* **Task directions**
When you reach the line containing "Ni1 -0.00296 0.00317 -0.00499" in the data below, begin returning lines exactly as written, and stop once the line containing "Cl10 -0.00032 -0.00114 -0.00018" has been returned.

[Saved entries]

Zn1 -0.02018 -0.00043 -0.00017
Zn2 -0.00105 0.00338 0.00150
Zn3 0.08685 -0.00002 -0.00620
Zn4 0.00120 0.01242 0.00202
Zn5 0.00122 0.00112 0.00092
Zn6 0.00012 -0.00037 0.00192

Zn3 moved by -0.00478 0.01422 -0.00003
Cl1 -0.00414 0.00698 -0.00453
Cl2 -0.00009 -0.00034 0.00028
Cl3 -0.00073 -0.00042 -0.00384
Cl4 -0.00041 -0.00021 0.00139
Cl5 -0.00008 -0.00013 -0.00271
Cl6 0.00070 0.00061 0.00100
Cl7 0.00017 -0.00009 -0.00137
Cl8 -0.00105 0.00072 0.00211
Cl9 0.00019 -0.00045 -0.00162
Cl10 -0.00114 -0.00234 -0.00093
Cl11 0.00270 0.00044 -0.00035
Cl12 0.00002 -0.00179 0.00056
Cl13 0.00050 0.00165 -0.00034
Cl14 0.00029 -0.00191 0.00050
Cl15 -0.00021 0.00166 -0.00056
Cl16 -0.00251 -0.00082 -0.00135
Cl17 0.00021 -0.00060 -0.00130
Cl18 -0.00511 0.00589 -0.00241
Cl19 0.00000 -0.00009 -0.00199
Cl20 0.00287 -0.00036 0.00106
Cl21 -0.00100 -0.00095 -0.00207
Cl22 0.00002 -0.00196 0.00043
Cl23 -0.00105 0.00300 -0.00025
Cl24 -0.00002 -0.00104 0.00040
Cl25 -0.00190 0.00454 0.00354
Cl26 0.00016 -0.00158 0.00009
Cl27 0.00058 0.00049 -0.00121
Cl28 0.00095 -0.00091 0.00023
Cl29 -0.00035 0.00032 -0.00110
Cl30 -0.00631 0.00227 0.00938
Cl31 0.00054 -0.00036 -0.00130
Cl32 -0.00173 0.02727 -0.00721
Cl33 0.00192 -0.00216 -0.00203
Cl34 0.00124 -0.00342 -0.00056
Cl35 -0.00093 0.01568 -0.01115
Cl36 0.00048 -0.00150 0.00106
Mn1 0.00096 0.00038 0.00185
Mn2 -0.00174 0.00000 -0.00029
Mn3 0.01207 -0.00246 0.00669
Mn4 -0.00188 0.00243 0.00119
Ni1 0.01074 -0.00274 0.00771
Ni2 -0.00083 0.00257 0.00106
Ni3 -0.00095 0.00000 -0.00006
Ni4 0.00086 -0.00072 0.00137
Cu1 -0.00449 -0.00330 -0.00221
Cu2 -0.00044 0.00123 0.00087
Cu3 -0.00001 0.00159 0.00149
Cu4 -0.00920 0.00377 0.00871
Zn1 -0.00550 -0.00338 -0.00199
Zn2 -0.00159 0.00331 0.00166
Zn3 0.02735 -0.05772 -0.01298
Zn4 -0.01112 0.00524 0.01100
Zn5 0.00038 0.00131 0.00126
Zn6 0.00062 0.00040 0.00079

Zn3 moved by 0.00478 -0.01422 0.00003
Cl1 0.00366 -0.00435 0.00310
Cl2 0.00029 0.00008 0.00084
Cl3 0.00045 0.00160 0.00230
Cl4 0.00013 -0.00072 0.00192
Cl5 -0.00068 0.00066 -0.00159
Cl6 -0.00203 -0.00064 0.00121
Cl7 0.00043 -0.00018 -0.00112
Cl8 0.00137 -0.00187 0.00189
Cl9 0.00051 0.00182 -0.00237
Cl10 0.00114 0.00055 0.00182
Cl11 -0.00276 0.00048 -0.00098
Cl12 -0.00031 -0.00076 0.00086
Cl13 -0.00237 -0.00010 -0.00113
Cl14 -0.00033 -0.00076 0.00104
Cl15 0.00085 0.00080 0.00018
Cl16 0.00022 0.00075 0.00405
Cl17 0.00048 -0.00011 -0.00074
Cl18 0.00389 -0.00669 0.00577
Cl19 -0.00051 0.00044 -0.00195
Cl20 -0.00269 -0.00063 0.00166
Cl21 0.00077 0.00214 0.00028
Cl22 0.00005 -0.00058 0.00016
Cl23 0.00041 -0.00026 -0.00086
Cl24 0.00031 -0.00094 0.00031
Cl25 0.00177 -0.00272 -0.00418
Cl26 0.00048 -0.00133 0.00076
Cl27 -0.00049 0.00111 -0.00047
Cl28 -0.00069 0.00066 0.00096
Cl29 0.00016 0.00037 -0.00068
Cl30 0.00572 -0.00262 -0.00547
Cl31 0.00059 0.00043 -0.00238
Cl32 0.00098 -0.02461 0.01006
Cl33 0.00023 0.00202 -0.00089
Cl34 -0.00186 0.00166 0.00261
Cl35 0.00093 -0.01512 0.00986
Cl36 0.00028 -0.00058 0.00068
Mn1 -0.00213 0.00051 0.00093
Mn2 0.00255 -0.00149 -0.00248
Mn3 -0.00957 0.00144 -0.00917
Mn4 0.00035 -0.00155 0.00141
Ni1 -0.01116 0.00128 -0.00911
Ni2 0.00017 -0.00136 -0.00136
Ni3 0.00095 0.00000 -0.00268
Ni4 -0.00224 -0.00030 -0.00012
Cu1 0.00605 0.00201 0.00045
Cu2 0.00083 0.00025 0.00107
Cu3 0.00079 -0.00141 -0.00010
Cu4 0.00809 -0.00490 -0.00919
Zn1 0.00745 0.00279 0.00015
Zn2 0.00018 0.00180 0.00239
Zn3 -0.02564 0.05497 0.01026
Zn4 0.01147 -0.00436 -0.01118
Zn5 0.00269 -0.00117 -0.00017
Zn6 -0.00223 0.00148 0.00140

Zn3 moved by -0.00432 -0.00625 0.01293
Cl1 0.00083 -0.00201 0.01004
Cl2 0.00008 0.00001 0.00029
Cl3 -0.00094 -0.00094 0.00012
Cl4 -0.00019 -0.00130 0.00150
Cl5 -0.00051 0.00024 -0.00256
Cl6 0.00093 -0.00099 0.00131
Cl7 0.00065 0.00018 -0.00201
Cl8 0.00073 -0.00098 0.00346
Cl9 0.00059 0.00087 -0.00216
Cl10 0.00034 -0.00064 0.00108
Cl11 -0.00037 -0.00079 -0.00008
Cl12 -0.00025 -0.00116 0.00057
Cl13 0.00066 0.00065 0.00030
Cl14 -0.00015 -0.00108 0.00045
Cl15 0.00033 0.00052 -0.00016
Cl16 -0.00092 -0.00122 0.00230
Cl17 0.00025 -0.00040 -0.00143
Cl18 0.00225 -0.00412 0.01418
Cl19 -0.00050 0.00037 -0.00225
Cl20 0.00110 -0.00208 0.00337
Cl21 0.00013 0.00092 -0.00026
Cl22 0.00029 -0.00127 0.00019
Cl23 0.00053 0.00127 0.00162
Cl24 0.00040 -0.00063 -0.00048
Cl25 -0.00886 -0.00720 0.02086
Cl26 0.00053 -0.00106 -0.00073
Cl27 0.00143 -0.00118 -0.00163
Cl28 0.00073 -0.00144 -0.00002
Cl29 0.00017 0.00026 -0.00175
Cl30 -0.01597 -0.00511 0.02776
Cl31 0.00053 0.00071 -0.00312
Cl32 -0.00235 -0.01134 0.00847
Cl33 0.00051 0.00065 -0.00099
Cl34 -0.00120 -0.00007 0.00187
Cl35 -0.00212 -0.00652 0.00774
Cl36 0.00009 -0.00049 -0.00001
Mn1 -0.00082 0.00039 0.00195
Mn2 -0.00040 0.00058 -0.00249
Mn3 -0.00138 0.00392 -0.00568
Mn4 -0.00080 -0.00007 0.00194
Ni1 -0.00296 0.00317 -0.00499
Ni2 -0.00009 0.00109 -0.00022
Ni3 -0.00115 0.00056 -0.00241
Ni4 -0.00106 -0.00038 0.00093
Cu1 -0.00410 -0.00024 -0.01380
Cu2 0.00055 0.00081 0.00226
Cu3 0.00070 0.00016 0.00064
Cu4 0.00305 0.00705 -0.00395
Zn1 -0.00552 -0.00027 -0.01497
Zn2 -0.00006 0.00240 0.00370
Zn3 0.03043 0.01504 -0.05106
Zn4 0.00384 0.01254 -0.00424
Zn5 0.00168 0.00059 0.00105
Zn6 -0.00172 0.00005 0.00349

Zn3 moved by 0.00432 0.00625 -0.01293
Cl1 -0.00105 0.00461 -0.01135
Cl2 0.00011 -0.00027 0.00083
Cl3 0.00064 0.00211 -0.00164
Cl4 -0.00009 0.00037 0.00180
Cl5 -0.00026 0.00030 -0.00173
Cl6 -0.00228 0.00097 0.00090
Cl7 -0.00005 -0.00046 -0.00048
Cl8 -0.00040 -0.00020 0.00053
Cl9 0.00011 0.00051 -0.00183
Cl10 -0.00032 -0.00114 -0.00018
Cl11 0.00032 0.00174 -0.00126
Cl12 -0.00004 -0.00139 0.00084
Cl13 -0.00251 0.00088 -0.00175
Cl14 0.00011 -0.00159 0.00109
Cl15 0.00032 0.00194 -0.00021
Cl16 -0.00136 0.00115 0.00036
Cl17 0.00044 -0.00030 -0.00060
Cl18 -0.00373 0.00335 -0.01090
Cl19 -0.00002 -0.00002 -0.00169
Cl20 -0.00092 0.00105 -0.00063
Cl21 -0.00037 0.00026 -0.00155
Cl22 -0.00022 -0.00126 0.00041
Cl23 -0.00117 0.00151 -0.00271
Cl24 -0.00010 -0.00134 0.00119
Cl25 0.00735 0.00910 -0.02021
Cl26 0.00010 -0.00184 0.00157
Cl27 -0.00132 0.00276 -0.00006
Cl28 -0.00047 0.00120 0.00122
Cl29 -0.00037 0.00043 -0.00003
Cl30 0.01725 0.00450 -0.02529
Cl31 0.00061 -0.00065 -0.00056
Cl32 0.00146 0.01142 -0.00553
Cl33 0.00164 -0.00079 -0.00195
Cl34 0.00057 -0.00168 0.00020
Cl35 0.00216 0.00896 -0.00920
Cl36 0.00066 -0.00158 0.00175
Mn1 -0.00035 0.00050 0.00084
Mn2 0.00120 -0.00209 -0.00028
Mn3 0.00399 -0.00494 0.00329
Mn4 -0.00075 0.00096 0.00068
Ni1 0.00243 -0.00462 0.00350
Ni2 -0.00058 0.00012 -0.00009
Ni3 0.00114 -0.00055 -0.00033
Ni4 -0.00032 -0.00064 0.00030
Cu1 0.00571 -0.00108 0.01209
Cu2 -0.00016 0.00067 -0.00031
Cu3 0.00008 0.00003 0.00076
Cu4 -0.00428 -0.00815 0.00361
Zn1 0.00739 -0.00030 0.01306
Zn2 -0.00136 0.00271 0.00035
Zn3 -0.02914 -0.01698 0.04857
Zn4 -0.00334 -0.01160 0.00389
Zn5 0.00140 -0.00045 0.00002
Zn6 0.00012 0.00182 -0.00131

Zn4 moved by 0.01500 0.00000 -0.00001
Cl1 -0.00288 0.00344 0.00005
Cl2 -0.00034 0.00012 -0.00012
Cl3 0.01401 -0.00454 0.01570
Cl4 -0.00014 -0.00045 0.00089
Cl5 0.00235 0.00063 -0.00211
Cl6 -0.00201 -0.00162 0.00028
Cl7 0.00028 0.00003 -0.00113
Cl8 -0.00447 -0.00066 0.00203
Cl9 0.00021 0.00019 -0.00149
Cl10 -0.00216 -0.00296 -0.00010
Cl11 -0.00018 0.00054 -0.00043
Cl12 0.00024 -0.00180 0.00037
Cl13 -0.00370 -0.00140 -0.00133
Cl14 -0.00019 -0.00170 0.00117
Cl15 -0.00404 0.00132 -0.00021
Cl16 -0.00120 0.00005 0.00130
Cl17 -0.00071 -0.00178 -0.00167
Cl18 0.00185 -0.00037 0.00154
Cl19 -0.00021 0.00013 -0.00251
Cl20 0.01221 -0.00646 0.01543
Cl21 -0.00026 0.00098 -0.00148
Cl22 -0.00222 0.00108 0.00071
Cl23 -0.00002 0.00136 -0.00069
Cl24 -0.00048 -0.00100 0.00063
Cl25 0.00635 0.00077 -0.00025
Cl26 0.00063 -0.00152 0.00062
Cl27 0.01257 0.00697 -0.01505
Cl28 0.00004 -0.00020 0.00127
Cl29 -0.00126 0.00200 -0.00002
Cl30 -0.00198 0.00136 0.00286
Cl31 0.00049 -0.00008 -0.00115
Cl32 0.01401 0.00579 -0.01535
Cl33 0.00152 -0.00002 -0.00140
Cl34 0.00509 -0.00042 0.00095
Cl35 0.00044 0.00151 -0.00072
Cl36 0.00085 -0.00090 0.00086
Mn1 -0.00010 -0.00033 0.00183
Mn2 -0.00030 0.00079 -0.00128
Mn3 0.00168 -0.00100 -0.00082
Mn4 -0.00171 0.00169 0.00022
Ni1 0.01728 -0.00026 -0.00085
Ni2 -0.00207 0.01147 0.00184
Ni3 0.01728 -0.00057 -0.00119
Ni4 0.00321 -0.00055 0.00054
Cu1 0.00479 -0.00062 -0.00089
Cu2 0.00029 0.00037 0.00128
Cu3 0.00082 -0.00026 0.00115
Cu4 -0.00030 -0.00136 -0.00057
Zn1 -0.00069 0.01209 0.00077
Zn2 -0.00136 0.00411 0.00208
Zn3 -0.00009 -0.01330 -0.00334
Zn4 -0.08287 -0.00038 0.00090
Zn5 -0.00027 -0.01215 -0.00188
Zn6 -0.00027 -0.00012 0.00074

Zn4 moved by -0.01500 0.00000 0.00001
Cl1 0.00245 -0.00088 -0.00140
Cl2 0.00053 -0.00038 0.00124
Cl3 -0.01324 0.00574 -0.01596
Cl4 -0.00014 -0.00048 0.00241
Cl5 -0.00311 -0.00010 -0.00218
Cl6 0.00068 0.00161 0.00194
Cl7 0.00032 -0.00031 -0.00135
Cl8 0.00481 -0.00051 0.00198
Cl9 0.00049 0.00119 -0.00250
Cl10 0.00217 0.00116 0.00098
Cl11 0.00015 0.00040 -0.00091
Cl12 -0.00053 -0.00074 0.00105
Cl13 0.00183 0.00295 -0.00014
Cl14 0.00016 -0.00097 0.00036
Cl15 0.00468 0.00114 -0.00017
Cl16 -0.00109 -0.00012 0.00136
Cl17 0.00140 0.00107 -0.00037
Cl18 -0.00314 -0.00031 0.00173
Cl19 -0.00030 0.00022 -0.00143
Cl20 -0.01305 0.00541 -0.01391
Cl21 0.00002 0.00019 -0.00033
Cl22 0.00229 -0.00364 -0.00013
Cl23 -0.00064 0.00140 -0.00042
Cl24 0.00077 -0.00098 0.00008
Cl25 -0.00650 0.00129 -0.00039
Cl26 0.00000 -0.00138 0.00023
Cl27 -0.01353 -0.00542 0.01460
Cl28 0.00021 -0.00003 -0.00007
Cl29 0.00107 -0.00132 -0.00176
Cl30 0.00145 -0.00180 0.00100
Cl31 0.00064 0.00015 -0.00254
Cl32 -0.01380 -0.00591 0.01686
Cl33 0.00063 -0.00012 -0.00154
Cl34 -0.00573 -0.00160 0.00115
Cl35 -0.00041 0.00119 -0.00067
Cl36 -0.00009 -0.00118 0.00089
Mn1 -0.00107 0.00121 0.00096
Mn2 0.00110 -0.00230 -0.00147
Mn3 0.00092 -0.00006 -0.00157
Mn4 0.00017 -0.00081 0.00240
Ni1 -0.01759 -0.00115 -0.00062
Ni2 0.00136 -0.01022 -0.00216
Ni3 -0.01747 0.00059 -0.00155
Ni4 -0.00459 -0.00045 0.00071
Cu1 -0.00317 -0.00070 -0.00089
Cu2 0.00010 0.00110 0.00065
Cu3 -0.00004 0.00045 0.00025
Cu4 -0.00093 0.00026 0.00022
Zn1 0.00264 -0.01272 -0.00260
Zn2 -0.00004 0.00100 0.00196
Zn3 0.00178 0.01119 0.00081
Zn4 0.08332 0.00134 -0.00122
Zn5 0.00341 0.01236 0.00295
Zn6 -0.00133 0.00200 0.00145

Zn4 moved by -0.00478 0.01422 -0.00003
Cl1 0.00229 0.00133 -0.00113
Cl2 0.00039 -0.00045 0.00057
Cl3 -0.00490 0.00671 -0.00518
Cl4 -0.00031 -0.00069 0.00128
Cl5 -0.00126 -0.00037 -0.00559
Cl6 -0.00046 0.00062 0.00133
Cl7 0.00068 -0.00069 -0.00163
Cl8 0.00156 0.00016 0.00226
Cl9 0.00025 0.00075 -0.00212
Cl10 -0.00102 0.00053 0.00056
Cl11 -0.00023 -0.00026 -0.00010
Cl12 -0.00128 -0.00277 -0.00079
Cl13 -0.00163 0.00222 -0.00082
Cl14 -0.00027 -0.00141 0.00065
Cl15 0.00161 0.00188 -0.00001
Cl16 -0.00091 -0.00042 0.00098
Cl17 -0.00018 0.00005 -0.00137
Cl18 -0.00135 -0.00128 -0.00188
Cl19 -0.00046 -0.00008 -0.00237
Cl20 -0.00480 0.00647 -0.00268
Cl21 0.00009 0.00013 -0.00107
Cl22 0.00298 -0.00122 0.00002
Cl23 -0.00183 -0.00094 -0.00237
Cl24 0.00001 -0.00183 0.00049
Cl25 -0.00231 0.02118 -0.01005
Cl26 0.00035 -0.00202 0.00098
Cl27 -0.00283 0.00402 0.00359
Cl28 0.00004 -0.00014 0.00039
Cl29 0.00046 -0.00014 -0.00123
Cl30 0.00007 -0.00054 0.00177
Cl31 0.00038 -0.00008 -0.00210
Cl32 -0.00362 0.00319 0.00653
Cl33 0.00110 -0.00043 -0.00109
Cl34 -0.00119 0.02840 -0.00839
Cl35 0.00149 -0.00111 -0.00212
Cl36 0.00161 -0.00322 -0.00028
Mn1 -0.00147 0.00111 0.00110
Mn2 0.00227 -0.00093 -0.00062
Mn3 0.00055 0.00166 0.00016
Mn4 0.00067 -0.00012 0.00111
Ni1 -0.00563 -0.00343 -0.00193
Ni2 0.01084 -0.00181 0.00839
Ni3 -0.00540 -0.00243 -0.00265
Ni4 -0.00183 -0.00008 0.00193
Cu1 -0.00038 -0.00041 0.00034
Cu2 -0.00031 0.00228 0.00208
Cu3 -0.00029 0.00061 0.00055
Cu4 -0.00179 0.00041 0.00023
Zn1 0.01308 -0.00323 0.00874
Zn2 0.00113 0.00247 0.00286
Zn3 -0.01008 0.00387 0.00930
Zn4 0.02584 -0.06513 -0.01209
Zn5 -0.00959 0.00503 0.01198
Zn6 -0.00214 0.00260 0.00150

Zn4 moved by 0.00478 -0.01422 0.00003
Cl1 -0.00274 0.00119 -0.00022
Cl2 -0.00019 0.00018 0.00055
Cl3 0.00456 -0.00543 0.00360
Cl4 0.00003 -0.00024 0.00203
Cl5 0.00049 0.00091 0.00126
Cl6 -0.00087 -0.00065 0.00088
Cl7 -0.00008 0.00041 -0.00087
Cl8 -0.00123 -0.00133 0.00174
Cl9 0.00045 0.00063 -0.00187
Cl10 0.00103 -0.00229 0.00034
Cl11 0.00019 0.00118 -0.00122
Cl12 0.00098 0.00022 0.00219
Cl13 -0.00025 -0.00071 -0.00065
Cl14 0.00023 -0.00126 0.00088
Cl15 -0.00097 0.00059 -0.00036
Cl16 -0.00138 0.00035 0.00169
Cl17 0.00087 -0.00075 -0.00066
Cl18 0.00007 0.00059 0.00519
Cl19 -0.00006 0.00043 -0.00157
Cl20 0.00504 -0.00759 0.00547
Cl21 -0.00033 0.00105 -0.00073
Cl22 -0.00288 -0.00130 0.00056
Cl23 0.00119 0.00372 0.00129
Cl24 0.00028 -0.00015 0.00021
Cl25 0.00211 -0.02184 0.00946
Cl26 0.00029 -0.00088 -0.00014
Cl27 0.00297 -0.00248 -0.00531
Cl28 0.00021 -0.00010 0.00082
Cl29 -0.00066 0.00084 -0.00055
Cl30 -0.00059 0.00008 0.00208
Cl31 0.00075 0.00015 -0.00160
Cl32 0.00275 -0.00328 -0.00371
Cl33 0.00104 0.00029 -0.00184
Cl34 0.00068 -0.02726 0.01048
Cl35 -0.00148 0.00381 0.00075
Cl36 -0.00085 0.00114 0.00201
Mn1 0.00030 -0.00023 0.00169
Mn2 -0.00148 -0.00058 -0.00215
Mn3 0.00204 -0.00273 -0.00257
Mn4 -0.00222 0.00099 0.00151
Ni1 0.00507 0.00203 0.00047
Ni2 -0.01142 0.00298 -0.00865
Ni3 0.00544 0.00242 -0.00009
Ni4 0.00045 -0.00095 -0.00068
Cu1 0.00200 -0.00088 -0.00211
Cu2 0.00069 -0.00080 -0.00013
Cu3 0.00107 -0.00042 0.00085
Cu4 0.00058 -0.00150 -0.00061
Zn1 -0.01130 0.00270 -0.01065
Zn2 -0.00253 0.00264 0.00120
Zn3 0.01195 -0.00592 -0.01197
Zn4 -0.02542 0.06561 0.01177
Zn5 0.01255 -0.00486 -0.01076
Zn6 0.00053 -0.00074 0.00070

Zn4 moved by -0.00432 -0.00625 0.01293
Cl1 0.00071 -0.00015 0.00085
Cl2 -0.00026 -0.00001 0.00019
Cl3 0.00363 -0.00323 0.01122
Cl4 -0.00023 -0.00043 0.00115
Cl5 -0.00123 -0.00165 -0.00126
Cl6 -0.00113 -0.00099 0.00084
Cl7 0.00011 -0.00012 -0.00166
Cl8 0.00144 -0.00076 0.00352
Cl9 0.00068 0.00124 -0.00287
Cl10 0.00062 -0.00104 0.00219
Cl11 0.00003 0.00047 -0.00097
Cl12 0.00018 -0.00105 0.00150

* **Answer section**
Ni1 -0.00296 0.00317 -0.00499
Ni2 -0.00009 0.00109 -0.00022
Ni3 -0.00115 0.00056 -0.00241
Ni4 -0.00106 -0.00038 0.00093
Cu1 -0.00410 -0.00024 -0.01380
Cu2 0.00055 0.00081 0.00226
Cu3 0.00070 0.00016 0.00064
Cu4 0.00305 0.00705 -0.00395
Zn1 -0.00552 -0.00027 -0.01497
Zn2 -0.00006 0.00240 0.00370
Zn3 0.03043 0.01504 -0.05106
Zn4 0.00384 0.01254 -0.00424
Zn5 0.00168 0.00059 0.00105
Zn6 -0.00172 0.00005 0.00349

Zn3 moved by 0.00432 0.00625 -0.01293
Cl1 -0.00105 0.00461 -0.01135
Cl2 0.00011 -0.00027 0.00083
Cl3 0.00064 0.00211 -0.00164
Cl4 -0.00009 0.00037 0.00180
Cl5 -0.00026 0.00030 -0.00173
Cl6 -0.00228 0.00097 0.00090
Cl7 -0.00005 -0.00046 -0.00048
Cl8 -0.00040 -0.00020 0.00053
Cl9 0.00011 0.00051 -0.00183
Cl10 -0.00032 -0.00114 -0.00018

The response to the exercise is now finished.